Task to carry out: Search the data below, and report every line in which "atoms" occurs.

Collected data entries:

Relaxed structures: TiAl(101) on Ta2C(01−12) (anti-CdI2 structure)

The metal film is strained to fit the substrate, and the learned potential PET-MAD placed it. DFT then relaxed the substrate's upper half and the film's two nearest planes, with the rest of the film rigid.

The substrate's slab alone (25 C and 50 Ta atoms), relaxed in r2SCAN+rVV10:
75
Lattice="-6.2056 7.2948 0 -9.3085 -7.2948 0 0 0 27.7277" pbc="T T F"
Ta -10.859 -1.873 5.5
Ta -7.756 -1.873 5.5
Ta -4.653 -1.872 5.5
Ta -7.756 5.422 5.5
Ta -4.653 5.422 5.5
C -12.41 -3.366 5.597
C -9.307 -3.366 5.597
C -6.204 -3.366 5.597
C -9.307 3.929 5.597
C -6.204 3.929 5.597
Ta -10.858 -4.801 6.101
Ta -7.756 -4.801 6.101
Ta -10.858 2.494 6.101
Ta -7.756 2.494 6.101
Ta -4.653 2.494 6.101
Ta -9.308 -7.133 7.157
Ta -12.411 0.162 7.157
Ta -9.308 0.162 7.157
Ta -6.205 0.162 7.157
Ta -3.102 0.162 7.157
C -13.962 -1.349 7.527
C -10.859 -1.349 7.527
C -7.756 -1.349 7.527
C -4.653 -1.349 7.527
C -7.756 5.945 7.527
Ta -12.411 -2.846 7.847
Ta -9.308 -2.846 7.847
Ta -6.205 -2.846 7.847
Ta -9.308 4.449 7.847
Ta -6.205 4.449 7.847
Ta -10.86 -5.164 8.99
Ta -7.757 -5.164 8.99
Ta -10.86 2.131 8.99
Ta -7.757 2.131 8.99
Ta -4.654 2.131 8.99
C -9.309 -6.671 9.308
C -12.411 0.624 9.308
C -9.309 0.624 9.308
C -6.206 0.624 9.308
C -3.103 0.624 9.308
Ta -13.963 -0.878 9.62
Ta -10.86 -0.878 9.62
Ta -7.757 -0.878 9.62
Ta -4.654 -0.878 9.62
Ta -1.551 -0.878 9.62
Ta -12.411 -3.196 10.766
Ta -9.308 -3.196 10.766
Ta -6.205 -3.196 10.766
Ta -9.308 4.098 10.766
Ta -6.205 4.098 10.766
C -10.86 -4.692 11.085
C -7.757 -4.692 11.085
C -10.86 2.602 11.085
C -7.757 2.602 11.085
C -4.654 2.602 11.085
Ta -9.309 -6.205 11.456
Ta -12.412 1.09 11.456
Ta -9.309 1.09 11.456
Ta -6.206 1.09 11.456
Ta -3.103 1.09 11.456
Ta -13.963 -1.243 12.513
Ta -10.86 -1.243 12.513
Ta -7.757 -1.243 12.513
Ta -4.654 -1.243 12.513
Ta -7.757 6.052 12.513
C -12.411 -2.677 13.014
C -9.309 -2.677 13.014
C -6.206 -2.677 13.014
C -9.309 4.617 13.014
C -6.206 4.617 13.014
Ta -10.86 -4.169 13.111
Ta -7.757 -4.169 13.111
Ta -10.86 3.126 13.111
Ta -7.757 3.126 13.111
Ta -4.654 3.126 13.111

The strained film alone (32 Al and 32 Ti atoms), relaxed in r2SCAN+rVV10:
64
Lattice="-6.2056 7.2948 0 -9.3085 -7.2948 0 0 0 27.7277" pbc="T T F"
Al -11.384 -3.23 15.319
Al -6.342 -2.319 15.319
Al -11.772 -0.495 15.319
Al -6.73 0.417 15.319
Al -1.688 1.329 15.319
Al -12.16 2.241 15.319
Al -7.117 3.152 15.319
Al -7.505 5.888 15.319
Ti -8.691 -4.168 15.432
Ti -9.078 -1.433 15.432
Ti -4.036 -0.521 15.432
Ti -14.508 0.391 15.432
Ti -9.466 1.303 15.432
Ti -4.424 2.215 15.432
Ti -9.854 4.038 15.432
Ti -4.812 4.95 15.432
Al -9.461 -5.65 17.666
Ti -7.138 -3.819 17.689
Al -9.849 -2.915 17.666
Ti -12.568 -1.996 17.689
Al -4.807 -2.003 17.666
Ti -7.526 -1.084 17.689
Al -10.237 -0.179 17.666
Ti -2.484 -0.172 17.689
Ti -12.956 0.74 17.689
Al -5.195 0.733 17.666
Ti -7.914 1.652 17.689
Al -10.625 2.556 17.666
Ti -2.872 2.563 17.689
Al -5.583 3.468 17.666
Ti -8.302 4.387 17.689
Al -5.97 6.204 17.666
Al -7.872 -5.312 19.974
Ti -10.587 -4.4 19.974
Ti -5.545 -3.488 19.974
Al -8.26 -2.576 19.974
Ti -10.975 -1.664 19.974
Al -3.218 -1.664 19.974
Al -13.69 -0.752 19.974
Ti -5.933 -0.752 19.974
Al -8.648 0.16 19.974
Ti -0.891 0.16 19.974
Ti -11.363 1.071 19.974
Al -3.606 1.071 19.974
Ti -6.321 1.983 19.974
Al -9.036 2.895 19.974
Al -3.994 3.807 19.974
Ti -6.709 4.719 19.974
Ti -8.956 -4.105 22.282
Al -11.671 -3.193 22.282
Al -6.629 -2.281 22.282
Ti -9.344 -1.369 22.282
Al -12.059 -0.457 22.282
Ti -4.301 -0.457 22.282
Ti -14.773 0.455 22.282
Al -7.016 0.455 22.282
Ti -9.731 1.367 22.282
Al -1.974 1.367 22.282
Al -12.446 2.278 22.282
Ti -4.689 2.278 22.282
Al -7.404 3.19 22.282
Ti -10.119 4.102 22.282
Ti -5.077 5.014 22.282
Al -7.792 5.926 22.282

Response to this exercise:
The substrate's slab alone (25 C and 50 Ta atoms), relaxed in r2SCAN+rVV10:
The strained film alone (32 Al and 32 Ti atoms), relaxed in r2SCAN+rVV10:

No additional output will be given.